§ Problem description
Reproduce word for word the lines between those holding "[ML-r2SCAN+rVV10] ML HfS2" and "[ML-r2SCAN+rVV10] monolayer MoSi2N4 on NbC(100): unrelaxed", inclusive, and nothing else from the data below.
### Available data ###
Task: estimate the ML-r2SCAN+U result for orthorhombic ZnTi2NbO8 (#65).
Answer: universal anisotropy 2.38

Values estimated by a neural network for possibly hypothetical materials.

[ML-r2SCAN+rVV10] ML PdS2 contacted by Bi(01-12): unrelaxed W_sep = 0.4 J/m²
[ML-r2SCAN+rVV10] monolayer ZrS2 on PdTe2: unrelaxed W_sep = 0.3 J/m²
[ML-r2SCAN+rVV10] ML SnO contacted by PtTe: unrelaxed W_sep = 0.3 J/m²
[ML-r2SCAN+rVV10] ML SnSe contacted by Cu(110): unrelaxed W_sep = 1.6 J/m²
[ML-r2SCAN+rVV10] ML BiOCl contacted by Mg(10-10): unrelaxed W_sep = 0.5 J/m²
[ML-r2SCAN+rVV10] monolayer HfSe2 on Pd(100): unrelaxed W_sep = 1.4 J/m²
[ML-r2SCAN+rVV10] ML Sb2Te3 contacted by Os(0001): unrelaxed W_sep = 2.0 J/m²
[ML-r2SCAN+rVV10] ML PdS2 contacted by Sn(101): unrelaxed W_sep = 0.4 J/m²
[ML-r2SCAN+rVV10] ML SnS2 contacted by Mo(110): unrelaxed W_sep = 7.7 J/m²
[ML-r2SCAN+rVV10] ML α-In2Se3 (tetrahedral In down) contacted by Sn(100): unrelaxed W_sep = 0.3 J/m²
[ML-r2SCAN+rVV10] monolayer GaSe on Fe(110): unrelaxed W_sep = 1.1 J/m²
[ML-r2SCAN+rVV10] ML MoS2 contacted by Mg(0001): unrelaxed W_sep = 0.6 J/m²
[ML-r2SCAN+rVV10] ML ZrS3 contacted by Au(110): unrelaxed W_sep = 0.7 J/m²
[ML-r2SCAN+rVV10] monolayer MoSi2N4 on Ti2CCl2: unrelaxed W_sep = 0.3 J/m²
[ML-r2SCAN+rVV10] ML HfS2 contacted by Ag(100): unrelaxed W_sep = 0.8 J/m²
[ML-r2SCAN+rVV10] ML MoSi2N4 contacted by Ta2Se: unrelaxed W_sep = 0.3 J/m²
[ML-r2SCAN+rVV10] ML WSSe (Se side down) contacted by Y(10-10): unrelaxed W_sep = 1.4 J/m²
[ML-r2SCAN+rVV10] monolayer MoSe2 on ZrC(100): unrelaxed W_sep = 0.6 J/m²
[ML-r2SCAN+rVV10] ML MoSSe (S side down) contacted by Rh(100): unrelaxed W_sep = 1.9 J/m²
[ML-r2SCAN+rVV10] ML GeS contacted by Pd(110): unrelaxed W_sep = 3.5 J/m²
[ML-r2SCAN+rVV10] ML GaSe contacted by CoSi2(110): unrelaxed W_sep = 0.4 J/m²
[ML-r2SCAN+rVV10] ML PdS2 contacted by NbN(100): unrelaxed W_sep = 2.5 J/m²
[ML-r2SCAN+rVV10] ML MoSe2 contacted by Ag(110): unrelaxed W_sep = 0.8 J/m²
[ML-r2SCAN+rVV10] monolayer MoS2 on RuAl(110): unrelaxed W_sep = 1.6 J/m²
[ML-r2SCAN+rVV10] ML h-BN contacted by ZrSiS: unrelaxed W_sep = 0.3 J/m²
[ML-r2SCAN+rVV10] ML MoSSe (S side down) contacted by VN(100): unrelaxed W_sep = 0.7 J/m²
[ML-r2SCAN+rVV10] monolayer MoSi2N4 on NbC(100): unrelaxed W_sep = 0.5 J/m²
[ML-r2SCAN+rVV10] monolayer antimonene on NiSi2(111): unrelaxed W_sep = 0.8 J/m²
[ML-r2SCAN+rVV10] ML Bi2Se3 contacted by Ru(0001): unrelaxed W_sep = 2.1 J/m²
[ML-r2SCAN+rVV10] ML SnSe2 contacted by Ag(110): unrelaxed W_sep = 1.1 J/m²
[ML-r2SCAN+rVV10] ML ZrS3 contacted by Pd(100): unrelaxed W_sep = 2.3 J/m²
###
### Available data ###
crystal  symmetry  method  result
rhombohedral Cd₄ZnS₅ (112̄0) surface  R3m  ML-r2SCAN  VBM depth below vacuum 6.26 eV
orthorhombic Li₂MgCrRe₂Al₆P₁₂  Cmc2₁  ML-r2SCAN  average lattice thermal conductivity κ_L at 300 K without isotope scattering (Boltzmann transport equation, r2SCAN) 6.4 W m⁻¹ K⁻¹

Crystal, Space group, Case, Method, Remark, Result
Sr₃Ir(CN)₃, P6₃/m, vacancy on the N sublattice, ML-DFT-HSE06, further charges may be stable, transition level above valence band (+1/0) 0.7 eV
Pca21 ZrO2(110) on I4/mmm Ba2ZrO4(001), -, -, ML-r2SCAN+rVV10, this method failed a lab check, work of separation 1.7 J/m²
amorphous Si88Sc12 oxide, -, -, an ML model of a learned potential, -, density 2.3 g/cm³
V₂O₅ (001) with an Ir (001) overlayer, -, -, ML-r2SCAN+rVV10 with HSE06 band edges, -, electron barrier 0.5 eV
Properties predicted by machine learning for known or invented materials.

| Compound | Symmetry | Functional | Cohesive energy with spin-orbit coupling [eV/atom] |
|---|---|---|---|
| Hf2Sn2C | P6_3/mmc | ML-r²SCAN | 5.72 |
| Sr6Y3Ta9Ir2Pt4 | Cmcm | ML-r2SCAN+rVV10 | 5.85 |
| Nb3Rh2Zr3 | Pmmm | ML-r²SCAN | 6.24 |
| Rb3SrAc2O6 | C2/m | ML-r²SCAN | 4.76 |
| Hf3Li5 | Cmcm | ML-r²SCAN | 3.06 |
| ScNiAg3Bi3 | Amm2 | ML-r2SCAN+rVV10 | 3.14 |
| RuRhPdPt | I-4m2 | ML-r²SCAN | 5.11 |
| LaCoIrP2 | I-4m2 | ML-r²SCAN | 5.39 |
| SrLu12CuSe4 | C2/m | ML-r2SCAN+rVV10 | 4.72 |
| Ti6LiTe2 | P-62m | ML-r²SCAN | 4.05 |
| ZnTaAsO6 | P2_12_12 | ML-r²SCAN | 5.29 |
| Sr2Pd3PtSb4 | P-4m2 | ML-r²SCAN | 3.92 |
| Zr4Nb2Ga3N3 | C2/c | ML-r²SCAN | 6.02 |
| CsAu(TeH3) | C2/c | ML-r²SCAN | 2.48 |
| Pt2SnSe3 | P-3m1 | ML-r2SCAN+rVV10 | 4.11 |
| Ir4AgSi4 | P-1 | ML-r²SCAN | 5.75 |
###
### Available data ###
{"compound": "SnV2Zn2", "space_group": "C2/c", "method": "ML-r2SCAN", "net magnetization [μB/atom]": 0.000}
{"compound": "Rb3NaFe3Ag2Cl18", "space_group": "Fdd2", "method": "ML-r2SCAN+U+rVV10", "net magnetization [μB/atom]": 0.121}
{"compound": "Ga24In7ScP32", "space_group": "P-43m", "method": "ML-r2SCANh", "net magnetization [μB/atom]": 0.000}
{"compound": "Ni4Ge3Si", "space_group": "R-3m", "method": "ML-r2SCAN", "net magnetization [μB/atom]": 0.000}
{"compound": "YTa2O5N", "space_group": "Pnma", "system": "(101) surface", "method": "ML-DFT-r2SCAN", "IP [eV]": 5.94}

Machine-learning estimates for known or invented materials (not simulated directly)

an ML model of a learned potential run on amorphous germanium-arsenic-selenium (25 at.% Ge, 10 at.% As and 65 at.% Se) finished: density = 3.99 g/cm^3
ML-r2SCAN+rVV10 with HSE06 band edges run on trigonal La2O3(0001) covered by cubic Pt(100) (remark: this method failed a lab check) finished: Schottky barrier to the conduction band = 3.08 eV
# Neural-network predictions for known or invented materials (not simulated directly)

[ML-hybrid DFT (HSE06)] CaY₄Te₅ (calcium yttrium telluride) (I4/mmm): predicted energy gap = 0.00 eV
###
§ Solved problem
[ML-r2SCAN+rVV10] ML HfS2 contacted by Ag(100): unrelaxed W_sep = 0.8 J/m²
[ML-r2SCAN+rVV10] ML MoSi2N4 contacted by Ta2Se: unrelaxed W_sep = 0.3 J/m²
[ML-r2SCAN+rVV10] ML WSSe (Se side down) contacted by Y(10-10): unrelaxed W_sep = 1.4 J/m²
[ML-r2SCAN+rVV10] monolayer MoSe2 on ZrC(100): unrelaxed W_sep = 0.6 J/m²
[ML-r2SCAN+rVV10] ML MoSSe (S side down) contacted by Rh(100): unrelaxed W_sep = 1.9 J/m²
[ML-r2SCAN+rVV10] ML GeS contacted by Pd(110): unrelaxed W_sep = 3.5 J/m²
[ML-r2SCAN+rVV10] ML GaSe contacted by CoSi2(110): unrelaxed W_sep = 0.4 J/m²
[ML-r2SCAN+rVV10] ML PdS2 contacted by NbN(100): unrelaxed W_sep = 2.5 J/m²
[ML-r2SCAN+rVV10] ML MoSe2 contacted by Ag(110): unrelaxed W_sep = 0.8 J/m²
[ML-r2SCAN+rVV10] monolayer MoS2 on RuAl(110): unrelaxed W_sep = 1.6 J/m²
[ML-r2SCAN+rVV10] ML h-BN contacted by ZrSiS: unrelaxed W_sep = 0.3 J/m²
[ML-r2SCAN+rVV10] ML MoSSe (S side down) contacted by VN(100): unrelaxed W_sep = 0.7 J/m²
[ML-r2SCAN+rVV10] monolayer MoSi2N4 on NbC(100): unrelaxed W_sep = 0.5 J/m²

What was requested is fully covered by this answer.